WORK ORDER ▸ Filter the entries, keeping every line with the string "What".

DATA EXCERPTS ▸

Calculated properties

Task: estimate the DFT (PBEsol) result for GaAl₆NAs₆ (#8) (on the lattice of GaAl6NP6) (remark: doubtful: the gap is so narrow that the bands may be inverted).
Answer: harmonic average of the effective mass of holes over crystal directions 0.345 m_e

Q: What does HSE06+D3(BJ) give for C₂H₁₄F₄O₅TeZr (#2) (remark: doubtful)?
A: The harmonic average of the effective mass of holes over crystal directions is 8.398 m_e.

Q: What does DFT (PBEsol) give for SnPb₃STe₃ (#156)?
A: The harmonic average of the effective mass of holes over crystal directions is 0.161 m_e.

Q: What does DFT (r2SCAN) give for IrAsS (#31)?
A: The harmonic average of the effective mass of holes over crystal directions is 0.452 m_e and the median of the energy distribution of optical transitions is 4.378 eV.

Q: What does LAK give for MgScNO (#57) (at 1.5 GPa) (remark: doubtful)?
A: The harmonic average of the effective mass of holes over crystal directions is 0.529 m_e.

Task: estimate the r²SCAN-L result for WAlO4 (C2/m) (+2% biaxial strain in the (100) plane) (remark: doubtful).
Answer: harmonic average of the effective mass of holes over crystal directions 6.256 m_e

Q: What does DFT (r2SCAN) give for LaAlP₂O₆ (#166) (at 15 GPa) (remark: doubtful)?
A: The harmonic average of the effective mass of holes over crystal directions is 2.773 m_e.

Task: estimate the DFT (LDA) result for Na2H4InO4Br (P4/nmm) (on the lattice of Na2H4InO4Cl) (remark: doubtful).
Answer: harmonic average of the effective mass of holes over crystal directions 1.305 m_e

Task: estimate the DFT (LDA) result for chalcopyrite copper aluminum diselenide (+3% biaxial strain in the (100) plane, other dimensions held).
Answer: harmonic average of the effective mass of holes over crystal directions 0.331 m_e, energy relative to the unstrained structure 18.74 meV atom⁻¹ and average of the two in-plane principal stresses (tension taken as positive) 4.404 GPa

Q: What does TM give for C2H4O2SSe (Pc) (at 1.5 GPa)?
A: The harmonic average of the effective mass of holes over crystal directions is 1.425 m_e.

Q: What does N12 give for Ca₄Ti₃O₁₀ (#139)?
A: The harmonic average of the effective mass of holes over crystal directions is 1.346 m_e.

Task: estimate the DFT (LDA) result for Zn₃InAlS₆ (#146).
Answer: harmonic average of the effective mass of holes over crystal directions 0.690 m_e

formula & symmetry & case & method & remark & result \\
\hline
alpha-SnO & P4/nmm & interstitial Pt & r²SCAN+rVV10 & - & Bader charge of the Pt atom in charge state 0 -1.07 e \\
GaAl7N8 & Cm & Pt on Al's site, an ordered alloy, on the 2a site with 4 N neighbours at a mean 1.90 Å & r²SCAN & - & Bader charge of the Pt atom in charge state +3 1.19 e; Bader charge of the Pt atom in charge state +2 1.03 e; Bader charge of the Pt atom in charge state +1 0.85 e; Bader charge of the Pt atom in charge state 0 0.64 e; Bader charge of the Pt atom in charge state -1 0.30 e; Bader charge of the Pt atom in charge state -2 -0.12 e \\
anatase TiO₂ & I4₁/amd & Pt on the Ti site & r²SCAN & - & Bader charge of the Pt atom in charge state +4 2.16 e; Bader charge of the Pt atom in charge state +3 2.14 e; Bader charge of the Pt atom in charge state +2 2.06 e; Bader charge of the Pt atom in charge state +1 1.92 e; Bader charge of the Pt atom in charge state 0 1.75 e; Bader charge of the Pt atom in charge state -2 1.04 e \\
alpha-GeTe & R3m & Pt on the Ge site & r²SCAN+rVV10 & this charge state isn't settled & Bader charge of the Pt atom in charge state 0 -0.33 e; Bader charge of the Pt atom in charge state -2 -0.60 e \\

Computed values

BEEF-vdW gives Mg3Cd3S4Se2 in P4mm a mean electron effective mass of 0.28 m_e.

DFT (LDA) gives GaBP2 in P-4m2 ([100] axis strained uniaxially by +0.8%) a volume of 15 Å³/atom.

DFT (r2SCAN) gives BaTiAs2 in P63/mmc (+3.6% biaxial strain parallel to (0001), zero out-of-plane strain) (remark: without LO-TO splitting) a highest zone-center phonon frequency of 231 cm-1.

DFT-PBEsol gives BeZn2STe2 in P63mc (+3% biaxial strain parallel to (11-20), zero out-of-plane strain) a lowest optical phonon at the zone centre (negative if imaginary) of 29.90 cm⁻¹.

Calculated properties

* orthorhombic Ag1 Hf2 O8 Te1 [Cmmm, No. 65], temp. 300 K: r2SCAN lattice thermal conductivity (a) 14 W/(m K), lattice thermal conductivity (b) 13 W/(m K), lattice thermal conductivity (c) 12 W/(m K)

SOLUTION TO THIS EXERCISE ▸
Q: What does HSE06+D3(BJ) give for C₂H₁₄F₄O₅TeZr (#2) (remark: doubtful)?
Q: What does DFT (PBEsol) give for SnPb₃STe₃ (#156)?
Q: What does DFT (r2SCAN) give for IrAsS (#31)?
Q: What does LAK give for MgScNO (#57) (at 1.5 GPa) (remark: doubtful)?
Q: What does DFT (r2SCAN) give for LaAlP₂O₆ (#166) (at 15 GPa) (remark: doubtful)?
Q: What does TM give for C2H4O2SSe (Pc) (at 1.5 GPa)?
Q: What does N12 give for Ca₄Ti₃O₁₀ (#139)?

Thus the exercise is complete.